### What you will do
After locating the line that contains "Co 3.844 0.592 35.236" in the data below, set down exactly that line and each one after it through the line that contains "Co 5.129 4.662 41.54", and nothing more.

Saved data entries:
Relaxed structures: P63/mmc Co(10-10) on Pnma Sr2Ge(001)

4 cells of Co(10-10) on 1 of Sr2Ge(001), with [1-210] along [010]; the film is strained by +4.2% and +1.3% in the plane and −3.0% along its normal. The learned potential PET-MAD placed the film on the substrate, for up to three pairs of terminations. DFT then relaxed up to 6 Å on each side of the interface, with the rest of the substrate held and the rest of the film rigid, and the same atoms of each slab alone.

The interface (48 Co, 10 Ge and 20 Sr atoms), relaxed in r2SCAN+rVV10:
78
Lattice="5.1402 0 0 0 8.1103 0 0 0 48" pbc="T T F"
Sr 3.856 3.68 6.585
Sr 1.278 7.034 7.226
Ge 1.282 2.035 7.382
Sr 3.851 1.112 8.983
Ge 3.847 6.03 9.022
Sr 1.282 3.962 9.832
Sr 1.285 7.96 11.272
Ge 3.855 2.056 11.974
Sr 3.855 5.287 12.196
Sr 1.285 2.823 13.701
Ge 1.285 6.054 13.923
Sr 3.855 0.151 14.625
Sr 3.855 4.206 16.057
Ge 1.285 1.999 16.759
Sr 1.285 6.878 16.981
Sr 3.855 1.232 18.486
Ge 3.855 6.111 18.708
Sr 1.285 3.904 19.41
Sr 1.285 7.96 20.842
Ge 3.855 2.056 21.544
Sr 3.855 5.287 21.765
Sr 1.285 2.823 23.271
Ge 1.285 6.054 23.492
Sr 3.854 0.167 24.195
Sr 3.853 4.161 25.51
Ge 1.283 1.884 26.174
Sr 1.282 6.97 26.731
Sr 3.853 1.124 28.245
Ge 3.85 5.889 28.414
Sr 1.28 3.944 28.496
Co 0.022 6.66 30.379
Co 2.53 6.66 30.378
Co 3.845 4.618 30.806
Co 1.275 0.558 30.943
Co 2.569 2.582 30.902
Co 5.12 2.582 30.902
Co 3.844 0.534 31.118
Co 1.275 4.695 31.188
Co 3.844 6.636 32.455
Co 1.275 6.722 32.526
Co 1.274 2.628 32.807
Co 3.844 2.644 32.823
Co 2.55 0.577 33.114
Co 5.138 0.577 33.114
Co 2.589 4.683 33.12
Co 5.1 4.683 33.12
Co 2.565 6.681 34.615
Co 5.124 6.68 34.615
Co 2.557 2.627 34.768
Co 5.132 2.627 34.768
Co 1.274 0.584 35.247
Co 3.844 0.592 35.236
Co 1.274 4.672 35.241
Co 3.844 4.675 35.259
Co 1.274 2.634 36.707
Co 3.844 2.634 36.707
Co 1.274 6.69 36.707
Co 3.844 6.69 36.707
Co 2.559 0.607 37.398
Co 5.129 0.607 37.398
Co 2.559 4.662 37.398
Co 5.129 4.662 37.398
Co 2.559 2.634 38.778
Co 5.129 2.634 38.778
Co 2.559 6.69 38.778
Co 5.129 6.69 38.778
Co 1.274 0.607 39.469
Co 3.844 0.607 39.469
Co 1.274 4.662 39.469
Co 3.844 4.662 39.469
Co 1.274 2.634 40.849
Co 3.844 2.634 40.849
Co 1.274 6.69 40.849
Co 3.844 6.69 40.849
Co 2.559 0.607 41.54
Co 5.129 0.607 41.54
Co 2.559 4.662 41.54
Co 5.129 4.662 41.54

The slab of Pnma Sr2Ge(001) alone (10 Ge and 20 Sr atoms), relaxed in r2SCAN+rVV10:
30
Lattice="5.1402 0 0 0 8.1103 0 0 0 35.84" pbc="T T F"
Sr 3.856 3.68 6.762
Sr 1.278 7.034 7.404
Ge 1.282 2.035 7.559
Sr 3.851 1.112 9.161
Ge 3.847 6.03 9.2
Sr 1.282 3.962 10.01
Sr 1.285 7.96 11.45
Ge 3.855 2.056 12.152
Sr 3.855 5.287 12.374
Sr 1.285 2.823 13.879
Ge 1.285 6.054 14.101
Sr 3.855 0.151 14.803
Sr 3.855 4.206 16.234
Ge 1.285 1.999 16.937
Sr 1.285 6.878 17.158
Sr 3.855 1.232 18.664
Ge 3.855 6.111 18.885
Sr 1.285 3.904 19.588
Sr 1.285 7.96 21.019
Ge 3.855 2.056 21.721
Sr 3.855 5.287 21.943
Sr 1.285 2.823 23.448
Ge 1.285 6.054 23.67
Sr 3.857 0.1 24.363
Sr 3.854 4.114 25.825
Ge 1.282 2.064 26.635
Sr 1.284 6.969 26.672
Ge 3.853 6.029 28.267
Sr 3.853 1.063 28.399
Sr 1.282 4.396 29.072

The strained slab of P63/mmc Co(10-10) alone (48 Co atoms), relaxed in r2SCAN+rVV10:
48
Lattice="5.1402 0 0 0 8.1103 0 0 0 25.6" pbc="T T F"
Co 2.554 2.675 7.413
Co 5.125 2.675 7.413
Co 2.554 6.731 7.413
Co 5.125 6.731 7.413
Co 1.269 0.648 7.88
Co 3.84 0.648 7.88
Co 1.269 4.703 7.88
Co 3.84 4.703 7.88
Co 1.269 2.675 9.385
Co 3.839 2.675 9.385
Co 1.269 6.731 9.385
Co 3.839 6.731 9.385
Co 2.554 0.648 9.945
Co 5.125 0.648 9.945
Co 2.554 4.703 9.945
Co 5.125 4.703 9.945
Co 2.554 2.675 11.455
Co 5.125 2.675 11.455
Co 2.554 6.731 11.455
Co 5.125 6.731 11.455
Co 1.269 0.648 12.053
Co 3.84 0.648 12.053
Co 1.269 4.703 12.053
Co 3.84 4.703 12.053
Co 1.269 2.675 13.49
Co 3.84 2.675 13.49
Co 1.269 6.731 13.49
Co 3.84 6.731 13.49
Co 2.554 0.648 14.181
Co 5.125 0.648 14.181
Co 2.554 4.703 14.181
Co 5.125 4.703 14.181
Co 2.554 2.675 15.561
Co 5.125 2.675 15.561
Co 2.554 6.731 15.561
Co 5.125 6.731 15.561
Co 1.269 0.648 16.252
Co 3.84 0.648 16.252
Co 1.269 4.703 16.252
Co 3.84 4.703 16.252
Co 1.269 2.675 17.632
Co 3.84 2.675 17.632
Co 1.269 6.731 17.632
Co 3.84 6.731 17.632
Co 2.554 0.648 18.323
Co 5.125 0.648 18.323
Co 2.554 4.703 18.323
Co 5.125 4.703 18.323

### Reply to the task
Co 3.844 0.592 35.236
Co 1.274 4.672 35.241
Co 3.844 4.675 35.259
Co 1.274 2.634 36.707
Co 3.844 2.634 36.707
Co 1.274 6.69 36.707
Co 3.844 6.69 36.707
Co 2.559 0.607 37.398
Co 5.129 0.607 37.398
Co 2.559 4.662 37.398
Co 5.129 4.662 37.398
Co 2.559 2.634 38.778
Co 5.129 2.634 38.778
Co 2.559 6.69 38.778
Co 5.129 6.69 38.778
Co 1.274 0.607 39.469
Co 3.844 0.607 39.469
Co 1.274 4.662 39.469
Co 3.844 4.662 39.469
Co 1.274 2.634 40.849
Co 3.844 2.634 40.849
Co 1.274 6.69 40.849
Co 3.844 6.69 40.849
Co 2.559 0.607 41.54
Co 5.129 0.607 41.54
Co 2.559 4.662 41.54
Co 5.129 4.662 41.54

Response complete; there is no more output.